Print the lines below exactly as written, with none missing.

(Stored items)
==================================================

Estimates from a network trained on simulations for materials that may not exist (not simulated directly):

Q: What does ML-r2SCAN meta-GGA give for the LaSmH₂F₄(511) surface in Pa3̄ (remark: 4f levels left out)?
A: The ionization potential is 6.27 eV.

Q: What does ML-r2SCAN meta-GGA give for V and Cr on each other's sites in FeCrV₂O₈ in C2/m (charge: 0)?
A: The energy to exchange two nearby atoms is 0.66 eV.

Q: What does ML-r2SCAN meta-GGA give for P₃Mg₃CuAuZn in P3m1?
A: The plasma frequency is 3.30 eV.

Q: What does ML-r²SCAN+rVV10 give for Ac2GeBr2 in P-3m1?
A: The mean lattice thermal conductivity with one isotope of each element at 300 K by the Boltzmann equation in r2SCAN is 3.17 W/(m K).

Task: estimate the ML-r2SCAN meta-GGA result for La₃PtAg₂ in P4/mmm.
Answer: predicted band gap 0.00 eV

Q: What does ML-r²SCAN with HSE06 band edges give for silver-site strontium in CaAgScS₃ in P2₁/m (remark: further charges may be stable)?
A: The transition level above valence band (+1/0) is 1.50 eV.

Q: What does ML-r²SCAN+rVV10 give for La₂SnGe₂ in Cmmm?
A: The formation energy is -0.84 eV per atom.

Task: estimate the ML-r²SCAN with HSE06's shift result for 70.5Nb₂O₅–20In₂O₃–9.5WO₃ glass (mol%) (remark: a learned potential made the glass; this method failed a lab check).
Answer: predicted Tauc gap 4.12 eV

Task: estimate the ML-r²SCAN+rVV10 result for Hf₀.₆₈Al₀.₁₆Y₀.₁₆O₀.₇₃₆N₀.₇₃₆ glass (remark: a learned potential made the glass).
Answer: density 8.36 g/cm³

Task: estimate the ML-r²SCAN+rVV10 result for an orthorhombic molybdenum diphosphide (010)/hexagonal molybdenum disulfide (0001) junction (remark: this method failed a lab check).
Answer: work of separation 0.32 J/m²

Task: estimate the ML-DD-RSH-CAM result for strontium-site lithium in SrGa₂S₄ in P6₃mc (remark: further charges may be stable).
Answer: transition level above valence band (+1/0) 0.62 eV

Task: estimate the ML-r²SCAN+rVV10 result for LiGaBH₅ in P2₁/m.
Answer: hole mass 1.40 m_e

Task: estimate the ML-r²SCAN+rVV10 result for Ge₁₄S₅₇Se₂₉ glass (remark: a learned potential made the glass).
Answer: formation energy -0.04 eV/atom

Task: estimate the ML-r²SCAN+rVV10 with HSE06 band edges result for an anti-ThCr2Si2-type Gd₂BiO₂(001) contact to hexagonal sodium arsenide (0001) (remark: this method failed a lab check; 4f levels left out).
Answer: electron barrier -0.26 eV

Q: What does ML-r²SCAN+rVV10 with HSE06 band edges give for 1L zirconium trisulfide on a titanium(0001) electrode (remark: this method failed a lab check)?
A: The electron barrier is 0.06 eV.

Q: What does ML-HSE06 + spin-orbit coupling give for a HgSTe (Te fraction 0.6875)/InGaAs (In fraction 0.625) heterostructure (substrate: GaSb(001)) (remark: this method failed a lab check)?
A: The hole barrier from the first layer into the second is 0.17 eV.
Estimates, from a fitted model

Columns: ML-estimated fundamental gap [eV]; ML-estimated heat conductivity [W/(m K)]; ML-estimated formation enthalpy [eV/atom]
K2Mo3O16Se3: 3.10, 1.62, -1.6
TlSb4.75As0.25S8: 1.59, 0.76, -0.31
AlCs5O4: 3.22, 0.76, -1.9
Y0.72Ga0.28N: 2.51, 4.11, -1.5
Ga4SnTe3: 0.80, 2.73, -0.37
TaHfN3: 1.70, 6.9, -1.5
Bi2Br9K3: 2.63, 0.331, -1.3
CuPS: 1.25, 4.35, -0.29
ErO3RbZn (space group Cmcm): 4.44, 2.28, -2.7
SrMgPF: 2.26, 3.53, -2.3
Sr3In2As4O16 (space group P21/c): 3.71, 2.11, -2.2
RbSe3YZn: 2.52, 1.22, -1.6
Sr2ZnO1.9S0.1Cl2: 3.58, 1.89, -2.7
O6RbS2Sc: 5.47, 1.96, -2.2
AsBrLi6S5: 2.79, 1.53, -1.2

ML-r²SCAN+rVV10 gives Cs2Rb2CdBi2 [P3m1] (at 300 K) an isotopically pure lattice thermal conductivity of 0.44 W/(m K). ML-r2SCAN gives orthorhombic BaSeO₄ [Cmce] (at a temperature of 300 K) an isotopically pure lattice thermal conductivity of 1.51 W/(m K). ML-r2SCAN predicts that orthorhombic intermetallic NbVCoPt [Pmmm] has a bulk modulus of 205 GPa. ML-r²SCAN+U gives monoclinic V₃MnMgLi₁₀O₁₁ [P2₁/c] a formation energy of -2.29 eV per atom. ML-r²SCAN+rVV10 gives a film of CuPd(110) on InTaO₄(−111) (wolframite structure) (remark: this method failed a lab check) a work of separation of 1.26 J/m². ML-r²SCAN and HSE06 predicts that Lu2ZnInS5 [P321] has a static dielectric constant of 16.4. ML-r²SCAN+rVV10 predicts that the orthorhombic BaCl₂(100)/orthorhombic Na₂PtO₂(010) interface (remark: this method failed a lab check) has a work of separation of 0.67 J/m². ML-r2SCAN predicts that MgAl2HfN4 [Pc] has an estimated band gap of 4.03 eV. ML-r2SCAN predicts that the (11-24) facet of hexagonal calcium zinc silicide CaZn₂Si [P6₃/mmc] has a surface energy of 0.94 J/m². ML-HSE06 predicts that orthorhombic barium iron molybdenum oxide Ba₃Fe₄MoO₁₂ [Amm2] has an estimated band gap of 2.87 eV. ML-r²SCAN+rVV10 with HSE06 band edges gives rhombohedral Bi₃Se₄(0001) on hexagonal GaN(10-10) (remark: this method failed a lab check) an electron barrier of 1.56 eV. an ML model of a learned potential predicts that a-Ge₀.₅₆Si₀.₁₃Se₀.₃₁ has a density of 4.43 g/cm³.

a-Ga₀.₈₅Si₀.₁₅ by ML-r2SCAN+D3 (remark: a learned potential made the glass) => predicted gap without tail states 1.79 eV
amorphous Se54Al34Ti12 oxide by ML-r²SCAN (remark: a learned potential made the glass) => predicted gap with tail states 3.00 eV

==================================================

**Exercise solution:**
Estimates from a network trained on simulations for materials that may not exist (not simulated directly):

Q: What does ML-r2SCAN meta-GGA give for the LaSmH₂F₄(511) surface in Pa3̄ (remark: 4f levels left out)?
A: The ionization potential is 6.27 eV.

Q: What does ML-r2SCAN meta-GGA give for V and Cr on each other's sites in FeCrV₂O₈ in C2/m (charge: 0)?
A: The energy to exchange two nearby atoms is 0.66 eV.

Q: What does ML-r2SCAN meta-GGA give for P₃Mg₃CuAuZn in P3m1?
A: The plasma frequency is 3.30 eV.

Q: What does ML-r²SCAN+rVV10 give for Ac2GeBr2 in P-3m1?
A: The mean lattice thermal conductivity with one isotope of each element at 300 K by the Boltzmann equation in r2SCAN is 3.17 W/(m K).

Task: estimate the ML-r2SCAN meta-GGA result for La₃PtAg₂ in P4/mmm.
Answer: predicted band gap 0.00 eV

Q: What does ML-r²SCAN with HSE06 band edges give for silver-site strontium in CaAgScS₃ in P2₁/m (remark: further charges may be stable)?
A: The transition level above valence band (+1/0) is 1.50 eV.

Q: What does ML-r²SCAN+rVV10 give for La₂SnGe₂ in Cmmm?
A: The formation energy is -0.84 eV per atom.

Task: estimate the ML-r²SCAN with HSE06's shift result for 70.5Nb₂O₅–20In₂O₃–9.5WO₃ glass (mol%) (remark: a learned potential made the glass; this method failed a lab check).
Answer: predicted Tauc gap 4.12 eV

Task: estimate the ML-r²SCAN+rVV10 result for Hf₀.₆₈Al₀.₁₆Y₀.₁₆O₀.₇₃₆N₀.₇₃₆ glass (remark: a learned potential made the glass).
Answer: density 8.36 g/cm³

Task: estimate the ML-r²SCAN+rVV10 result for an orthorhombic molybdenum diphosphide (010)/hexagonal molybdenum disulfide (0001) junction (remark: this method failed a lab check).
Answer: work of separation 0.32 J/m²

Task: estimate the ML-DD-RSH-CAM result for strontium-site lithium in SrGa₂S₄ in P6₃mc (remark: further charges may be stable).
Answer: transition level above valence band (+1/0) 0.62 eV

Task: estimate the ML-r²SCAN+rVV10 result for LiGaBH₅ in P2₁/m.
Answer: hole mass 1.40 m_e

Task: estimate the ML-r²SCAN+rVV10 result for Ge₁₄S₅₇Se₂₉ glass (remark: a learned potential made the glass).
Answer: formation energy -0.04 eV/atom

Task: estimate the ML-r²SCAN+rVV10 with HSE06 band edges result for an anti-ThCr2Si2-type Gd₂BiO₂(001) contact to hexagonal sodium arsenide (0001) (remark: this method failed a lab check; 4f levels left out).
Answer: electron barrier -0.26 eV

Q: What does ML-r²SCAN+rVV10 with HSE06 band edges give for 1L zirconium trisulfide on a titanium(0001) electrode (remark: this method failed a lab check)?
A: The electron barrier is 0.06 eV.

Q: What does ML-HSE06 + spin-orbit coupling give for a HgSTe (Te fraction 0.6875)/InGaAs (In fraction 0.625) heterostructure (substrate: GaSb(001)) (remark: this method failed a lab check)?
A: The hole barrier from the first layer into the second is 0.17 eV.
Estimates, from a fitted model

Columns: ML-estimated fundamental gap [eV]; ML-estimated heat conductivity [W/(m K)]; ML-estimated formation enthalpy [eV/atom]
K2Mo3O16Se3: 3.10, 1.62, -1.6
TlSb4.75As0.25S8: 1.59, 0.76, -0.31
AlCs5O4: 3.22, 0.76, -1.9
Y0.72Ga0.28N: 2.51, 4.11, -1.5
Ga4SnTe3: 0.80, 2.73, -0.37
TaHfN3: 1.70, 6.9, -1.5
Bi2Br9K3: 2.63, 0.331, -1.3
CuPS: 1.25, 4.35, -0.29
ErO3RbZn (space group Cmcm): 4.44, 2.28, -2.7
SrMgPF: 2.26, 3.53, -2.3
Sr3In2As4O16 (space group P21/c): 3.71, 2.11, -2.2
RbSe3YZn: 2.52, 1.22, -1.6
Sr2ZnO1.9S0.1Cl2: 3.58, 1.89, -2.7
O6RbS2Sc: 5.47, 1.96, -2.2
AsBrLi6S5: 2.79, 1.53, -1.2

ML-r²SCAN+rVV10 gives Cs2Rb2CdBi2 [P3m1] (at 300 K) an isotopically pure lattice thermal conductivity of 0.44 W/(m K). ML-r2SCAN gives orthorhombic BaSeO₄ [Cmce] (at a temperature of 300 K) an isotopically pure lattice thermal conductivity of 1.51 W/(m K). ML-r2SCAN predicts that orthorhombic intermetallic NbVCoPt [Pmmm] has a bulk modulus of 205 GPa. ML-r²SCAN+U gives monoclinic V₃MnMgLi₁₀O₁₁ [P2₁/c] a formation energy of -2.29 eV per atom. ML-r²SCAN+rVV10 gives a film of CuPd(110) on InTaO₄(−111) (wolframite structure) (remark: this method failed a lab check) a work of separation of 1.26 J/m². ML-r²SCAN and HSE06 predicts that Lu2ZnInS5 [P321] has a static dielectric constant of 16.4. ML-r²SCAN+rVV10 predicts that the orthorhombic BaCl₂(100)/orthorhombic Na₂PtO₂(010) interface (remark: this method failed a lab check) has a work of separation of 0.67 J/m². ML-r2SCAN predicts that MgAl2HfN4 [Pc] has an estimated band gap of 4.03 eV. ML-r2SCAN predicts that the (11-24) facet of hexagonal calcium zinc silicide CaZn₂Si [P6₃/mmc] has a surface energy of 0.94 J/m². ML-HSE06 predicts that orthorhombic barium iron molybdenum oxide Ba₃Fe₄MoO₁₂ [Amm2] has an estimated band gap of 2.87 eV. ML-r²SCAN+rVV10 with HSE06 band edges gives rhombohedral Bi₃Se₄(0001) on hexagonal GaN(10-10) (remark: this method failed a lab check) an electron barrier of 1.56 eV. an ML model of a learned potential predicts that a-Ge₀.₅₆Si₀.₁₃Se₀.₃₁ has a density of 4.43 g/cm³.

a-Ga₀.₈₅Si₀.₁₅ by ML-r2SCAN+D3 (remark: a learned potential made the glass) => predicted gap without tail states 1.79 eV
amorphous Se54Al34Ti12 oxide by ML-r²SCAN (remark: a learned potential made the glass) => predicted gap with tail states 3.00 eV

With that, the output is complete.